EXERCISE: Your response should give back each record exactly, word for word.
= Beginning of Section =
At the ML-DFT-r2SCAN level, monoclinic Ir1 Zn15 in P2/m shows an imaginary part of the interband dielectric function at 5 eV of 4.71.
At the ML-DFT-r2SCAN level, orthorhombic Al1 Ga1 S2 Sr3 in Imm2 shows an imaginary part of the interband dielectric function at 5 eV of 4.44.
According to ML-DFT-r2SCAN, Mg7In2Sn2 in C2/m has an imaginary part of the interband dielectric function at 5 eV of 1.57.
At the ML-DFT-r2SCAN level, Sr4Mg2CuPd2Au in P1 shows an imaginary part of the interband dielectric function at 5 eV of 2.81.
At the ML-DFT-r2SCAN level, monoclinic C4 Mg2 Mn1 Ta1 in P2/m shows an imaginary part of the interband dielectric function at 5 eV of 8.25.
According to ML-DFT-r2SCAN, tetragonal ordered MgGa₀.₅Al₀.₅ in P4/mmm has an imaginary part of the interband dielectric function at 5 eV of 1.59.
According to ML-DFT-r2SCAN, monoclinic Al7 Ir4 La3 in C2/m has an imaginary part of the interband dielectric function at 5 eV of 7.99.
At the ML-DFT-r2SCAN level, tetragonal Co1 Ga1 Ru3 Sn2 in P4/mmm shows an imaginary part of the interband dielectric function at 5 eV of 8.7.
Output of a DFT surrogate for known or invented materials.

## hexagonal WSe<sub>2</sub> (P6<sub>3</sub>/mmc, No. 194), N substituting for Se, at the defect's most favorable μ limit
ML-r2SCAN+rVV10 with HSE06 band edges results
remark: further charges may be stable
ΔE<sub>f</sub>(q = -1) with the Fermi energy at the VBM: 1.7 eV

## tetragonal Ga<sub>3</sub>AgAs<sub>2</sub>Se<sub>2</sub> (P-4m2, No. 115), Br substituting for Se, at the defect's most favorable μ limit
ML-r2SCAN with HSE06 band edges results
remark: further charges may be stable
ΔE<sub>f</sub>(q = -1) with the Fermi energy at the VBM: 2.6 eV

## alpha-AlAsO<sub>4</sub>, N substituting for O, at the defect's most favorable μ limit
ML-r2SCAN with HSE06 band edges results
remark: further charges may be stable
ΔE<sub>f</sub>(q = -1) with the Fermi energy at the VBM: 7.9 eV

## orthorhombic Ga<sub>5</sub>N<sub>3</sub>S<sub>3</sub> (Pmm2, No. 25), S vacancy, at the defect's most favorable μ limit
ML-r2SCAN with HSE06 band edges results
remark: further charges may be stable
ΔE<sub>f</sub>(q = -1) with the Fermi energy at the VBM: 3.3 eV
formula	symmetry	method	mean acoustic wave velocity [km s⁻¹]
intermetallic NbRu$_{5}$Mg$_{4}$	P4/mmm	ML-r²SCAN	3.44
= End of Section =
ANSWER SPACE:
At the ML-DFT-r2SCAN level, monoclinic Ir1 Zn15 in P2/m shows an imaginary part of the interband dielectric function at 5 eV of 4.71.
At the ML-DFT-r2SCAN level, orthorhombic Al1 Ga1 S2 Sr3 in Imm2 shows an imaginary part of the interband dielectric function at 5 eV of 4.44.
According to ML-DFT-r2SCAN, Mg7In2Sn2 in C2/m has an imaginary part of the interband dielectric function at 5 eV of 1.57.
At the ML-DFT-r2SCAN level, Sr4Mg2CuPd2Au in P1 shows an imaginary part of the interband dielectric function at 5 eV of 2.81.
At the ML-DFT-r2SCAN level, monoclinic C4 Mg2 Mn1 Ta1 in P2/m shows an imaginary part of the interband dielectric function at 5 eV of 8.25.
According to ML-DFT-r2SCAN, tetragonal ordered MgGa₀.₅Al₀.₅ in P4/mmm has an imaginary part of the interband dielectric function at 5 eV of 1.59.
According to ML-DFT-r2SCAN, monoclinic Al7 Ir4 La3 in C2/m has an imaginary part of the interband dielectric function at 5 eV of 7.99.
At the ML-DFT-r2SCAN level, tetragonal Co1 Ga1 Ru3 Sn2 in P4/mmm shows an imaginary part of the interband dielectric function at 5 eV of 8.7.
Output of a DFT surrogate for known or invented materials.

## hexagonal WSe<sub>2</sub> (P6<sub>3</sub>/mmc, No. 194), N substituting for Se, at the defect's most favorable μ limit
ML-r2SCAN+rVV10 with HSE06 band edges results
remark: further charges may be stable
ΔE<sub>f</sub>(q = -1) with the Fermi energy at the VBM: 1.7 eV

## tetragonal Ga<sub>3</sub>AgAs<sub>2</sub>Se<sub>2</sub> (P-4m2, No. 115), Br substituting for Se, at the defect's most favorable μ limit
ML-r2SCAN with HSE06 band edges results
remark: further charges may be stable
ΔE<sub>f</sub>(q = -1) with the Fermi energy at the VBM: 2.6 eV

## alpha-AlAsO<sub>4</sub>, N substituting for O, at the defect's most favorable μ limit
ML-r2SCAN with HSE06 band edges results
remark: further charges may be stable
ΔE<sub>f</sub>(q = -1) with the Fermi energy at the VBM: 7.9 eV

## orthorhombic Ga<sub>5</sub>N<sub>3</sub>S<sub>3</sub> (Pmm2, No. 25), S vacancy, at the defect's most favorable μ limit
ML-r2SCAN with HSE06 band edges results
remark: further charges may be stable
ΔE<sub>f</sub>(q = -1) with the Fermi energy at the VBM: 3.3 eV
formula	symmetry	method	mean acoustic wave velocity [km s⁻¹]
intermetallic NbRu$_{5}$Mg$_{4}$	P4/mmm	ML-r²SCAN	3.44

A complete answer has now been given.